### Aim of the exercise
Produce a verbatim copy of the entries listed below.

Saved data entries:
Q: What does ML-r²SCAN give for tetragonal CaTbSn2Bi4Rh2 [P4/nmm, No. 129]?
A: The specific heat at constant volume at 298 K is 0.165 J/(g K).

Task: estimate the ML-r2SCAN+U result for cubic Ni7FeO8 [Fm-3m, No. 225].
Answer: specific heat at constant volume at 298 K 0.536 J/(g K)

Task: estimate the ML-r²SCAN result for monoclinic BaCu2(TeO3)2Br2 [P21, No. 4].
Answer: specific heat at constant volume at 298 K 0.350 J/(g K)

Q: What does ML-r2SCAN+rVV10 give for Rb4CdAs2 [R-3m]?
A: The specific heat at constant volume at 298 K is 0.280 J/(g K).

Q: What does ML-r²SCAN give for SbN [Fm-3m]?
A: The specific heat at constant volume at 298 K is 0.323 J/(g K).

Q: What does ML-r²SCAN give for tetragonal ZrTa2P [P4/nmm, No. 129]?
A: The specific heat at constant volume at 298 K is 0.190 J/(g K).

Task: estimate the ML-r²SCAN result for hexagonal Zr2ScN [P63/mmc, No. 194].
Answer: specific heat at constant volume at 298 K 0.361 J/(g K)

Task: estimate the ML-r2SCAN+rVV10 result for rhombohedral (CH6N3)(SmF4) [R3m, No. 160].
Answer: specific heat at constant volume at 298 K 0.736 J/(g K)

Q: What does ML-r²SCAN give for hexagonal Al4Cu2AuClO8 [P-6m2, No. 187]?
A: The specific heat at constant volume at 298 K is 0.468 J/(g K).

Q: What does ML-r²SCAN give for hexagonal ReMoP [P-62m, No. 189]?
A: The specific heat at constant volume at 298 K is 0.212 J/(g K).

Task: estimate the ML-r2SCAN+U+rVV10 result for orthorhombic Ni(OH)F [Pnma, No. 62].
Answer: specific heat at constant volume at 298 K 0.708 J/(g K)

Q: What does ML-r²SCAN give for monoclinic Sr4La5C18 [C2/m, No. 12]?
A: The specific heat at constant volume at 298 K is 0.402 J/(g K).

Task: estimate the ML-r²SCAN result for orthorhombic Ti2CoSi2Ni [Immm, No. 71].
Answer: specific heat at constant volume at 298 K 0.480 J/(g K)

Task: estimate the ML-r²SCAN result for hexagonal Rh3Ge [P63/mmc, No. 194].
Answer: specific heat at constant volume at 298 K 0.250 J/(g K)

Task: estimate the ML-r2SCAN+rVV10 result for monoclinic K5LaCd4Sn2Te12 [P2, No. 3].
Answer: specific heat at constant volume at 298 K 0.229 J/(g K)

Task: estimate the ML-r²SCAN result for monoclinic BaTi2O5 [C2, No. 5].
Answer: specific heat at constant volume at 298 K 0.494 J/(g K)

Task: estimate the ML-r2SCAN+rVV10 result for monoclinic K4Mg6Ga3Sb3 [Cm, No. 8].
Answer: specific heat at constant volume at 298 K 0.436 J/(g K)

Task: estimate the ML-r²SCAN result for orthorhombic ZnSe2 [Pnnm, No. 58].
Answer: specific heat at constant volume at 298 K 0.323 J/(g K)

Task: estimate the ML-r²SCAN result for orthorhombic CaRhGa [Pnma, No. 62].
Answer: specific heat at constant volume at 298 K 0.338 J/(g K)

Q: What does ML-r²SCAN give for tetragonal Sr5Ru3O12 [I-42d, No. 122]?
A: The specific heat at constant volume at 298 K is 0.433 J/(g K).

Task: estimate the ML-r2SCAN+U result for monoclinic Sr2VF6 [P21/c, No. 14].
Answer: specific heat at constant volume at 298 K 0.588 J/(g K)

Q: What does ML-r2SCAN+rVV10 give for orthorhombic RbYZnTe3 [Cmcm, No. 63]?
A: The specific heat at constant volume at 298 K is 0.234 J/(g K).

Q: What does ML-r2SCAN+rVV10 give for Mg12Sb6Mo3S10 [P-1]?
A: The specific heat at constant volume at 298 K is 0.435 J/(g K).

Task: estimate the ML-r2SCAN+rVV10 result for cubic TlIn7P8 [F-43m, No. 216].
Answer: specific heat at constant volume at 298 K 0.288 J/(g K)

Task: estimate the ML-r²SCAN result for monoclinic Tm(SO3)Br [P21/c, No. 14].
Answer: specific heat at constant volume at 298 K 0.348 J/(g K)

Task: estimate the ML-r²SCAN result for tetragonal Y2Sc4Si3O2 [P-42m, No. 111].
Answer: specific heat at constant volume at 298 K 0.513 J/(g K)

Task: estimate the ML-r2SCAN+rVV10 result for orthorhombic Mg2Cd2P2S [Pmc21, No. 26].
Answer: specific heat at constant volume at 298 K 0.430 J/(g K)

Task: estimate the ML-r2SCAN+rVV10 result for orthorhombic SrBiCuTe2S [Cmcm, No. 63].
Answer: specific heat at constant volume at 298 K 0.224 J/(g K)

Task: estimate the ML-r²SCAN result for monoclinic IrHfSi [P21/c, No. 14].
Answer: specific heat at constant volume at 298 K 0.171 J/(g K)

Task: estimate the ML-r2SCAN+rVV10 result for orthorhombic CaAl2Se2S2 [Cccm, No. 66].
Answer: specific heat at constant volume at 298 K 0.491 J/(g K)

Task: estimate the ML-r²SCAN result for triclinic C13H10N2O4 [P-1, No. 2].
Answer: specific heat at constant volume at 298 K 1.04 J/(g K)

Task: estimate the ML-r²SCAN result for CaCuRe18C2 [Cmcm].
Answer: specific heat at constant volume at 298 K 0.145 J/(g K)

### Exercise solution
Q: What does ML-r²SCAN give for tetragonal CaTbSn2Bi4Rh2 [P4/nmm, No. 129]?
A: The specific heat at constant volume at 298 K is 0.165 J/(g K).

Task: estimate the ML-r2SCAN+U result for cubic Ni7FeO8 [Fm-3m, No. 225].
Answer: specific heat at constant volume at 298 K 0.536 J/(g K)

Task: estimate the ML-r²SCAN result for monoclinic BaCu2(TeO3)2Br2 [P21, No. 4].
Answer: specific heat at constant volume at 298 K 0.350 J/(g K)

Q: What does ML-r2SCAN+rVV10 give for Rb4CdAs2 [R-3m]?
A: The specific heat at constant volume at 298 K is 0.280 J/(g K).

Q: What does ML-r²SCAN give for SbN [Fm-3m]?
A: The specific heat at constant volume at 298 K is 0.323 J/(g K).

Q: What does ML-r²SCAN give for tetragonal ZrTa2P [P4/nmm, No. 129]?
A: The specific heat at constant volume at 298 K is 0.190 J/(g K).

Task: estimate the ML-r²SCAN result for hexagonal Zr2ScN [P63/mmc, No. 194].
Answer: specific heat at constant volume at 298 K 0.361 J/(g K)

Task: estimate the ML-r2SCAN+rVV10 result for rhombohedral (CH6N3)(SmF4) [R3m, No. 160].
Answer: specific heat at constant volume at 298 K 0.736 J/(g K)

Q: What does ML-r²SCAN give for hexagonal Al4Cu2AuClO8 [P-6m2, No. 187]?
A: The specific heat at constant volume at 298 K is 0.468 J/(g K).

Q: What does ML-r²SCAN give for hexagonal ReMoP [P-62m, No. 189]?
A: The specific heat at constant volume at 298 K is 0.212 J/(g K).

Task: estimate the ML-r2SCAN+U+rVV10 result for orthorhombic Ni(OH)F [Pnma, No. 62].
Answer: specific heat at constant volume at 298 K 0.708 J/(g K)

Q: What does ML-r²SCAN give for monoclinic Sr4La5C18 [C2/m, No. 12]?
A: The specific heat at constant volume at 298 K is 0.402 J/(g K).

Task: estimate the ML-r²SCAN result for orthorhombic Ti2CoSi2Ni [Immm, No. 71].
Answer: specific heat at constant volume at 298 K 0.480 J/(g K)

Task: estimate the ML-r²SCAN result for hexagonal Rh3Ge [P63/mmc, No. 194].
Answer: specific heat at constant volume at 298 K 0.250 J/(g K)

Task: estimate the ML-r2SCAN+rVV10 result for monoclinic K5LaCd4Sn2Te12 [P2, No. 3].
Answer: specific heat at constant volume at 298 K 0.229 J/(g K)

Task: estimate the ML-r²SCAN result for monoclinic BaTi2O5 [C2, No. 5].
Answer: specific heat at constant volume at 298 K 0.494 J/(g K)

Task: estimate the ML-r2SCAN+rVV10 result for monoclinic K4Mg6Ga3Sb3 [Cm, No. 8].
Answer: specific heat at constant volume at 298 K 0.436 J/(g K)

Task: estimate the ML-r²SCAN result for orthorhombic ZnSe2 [Pnnm, No. 58].
Answer: specific heat at constant volume at 298 K 0.323 J/(g K)

Task: estimate the ML-r²SCAN result for orthorhombic CaRhGa [Pnma, No. 62].
Answer: specific heat at constant volume at 298 K 0.338 J/(g K)

Q: What does ML-r²SCAN give for tetragonal Sr5Ru3O12 [I-42d, No. 122]?
A: The specific heat at constant volume at 298 K is 0.433 J/(g K).

Task: estimate the ML-r2SCAN+U result for monoclinic Sr2VF6 [P21/c, No. 14].
Answer: specific heat at constant volume at 298 K 0.588 J/(g K)

Q: What does ML-r2SCAN+rVV10 give for orthorhombic RbYZnTe3 [Cmcm, No. 63]?
A: The specific heat at constant volume at 298 K is 0.234 J/(g K).

Q: What does ML-r2SCAN+rVV10 give for Mg12Sb6Mo3S10 [P-1]?
A: The specific heat at constant volume at 298 K is 0.435 J/(g K).

Task: estimate the ML-r2SCAN+rVV10 result for cubic TlIn7P8 [F-43m, No. 216].
Answer: specific heat at constant volume at 298 K 0.288 J/(g K)

Task: estimate the ML-r²SCAN result for monoclinic Tm(SO3)Br [P21/c, No. 14].
Answer: specific heat at constant volume at 298 K 0.348 J/(g K)

Task: estimate the ML-r²SCAN result for tetragonal Y2Sc4Si3O2 [P-42m, No. 111].
Answer: specific heat at constant volume at 298 K 0.513 J/(g K)

Task: estimate the ML-r2SCAN+rVV10 result for orthorhombic Mg2Cd2P2S [Pmc21, No. 26].
Answer: specific heat at constant volume at 298 K 0.430 J/(g K)

Task: estimate the ML-r2SCAN+rVV10 result for orthorhombic SrBiCuTe2S [Cmcm, No. 63].
Answer: specific heat at constant volume at 298 K 0.224 J/(g K)

Task: estimate the ML-r²SCAN result for monoclinic IrHfSi [P21/c, No. 14].
Answer: specific heat at constant volume at 298 K 0.171 J/(g K)

Task: estimate the ML-r2SCAN+rVV10 result for orthorhombic CaAl2Se2S2 [Cccm, No. 66].
Answer: specific heat at constant volume at 298 K 0.491 J/(g K)

Task: estimate the ML-r²SCAN result for triclinic C13H10N2O4 [P-1, No. 2].
Answer: specific heat at constant volume at 298 K 1.04 J/(g K)

Task: estimate the ML-r²SCAN result for CaCuRe18C2 [Cmcm].
Answer: specific heat at constant volume at 298 K 0.145 J/(g K)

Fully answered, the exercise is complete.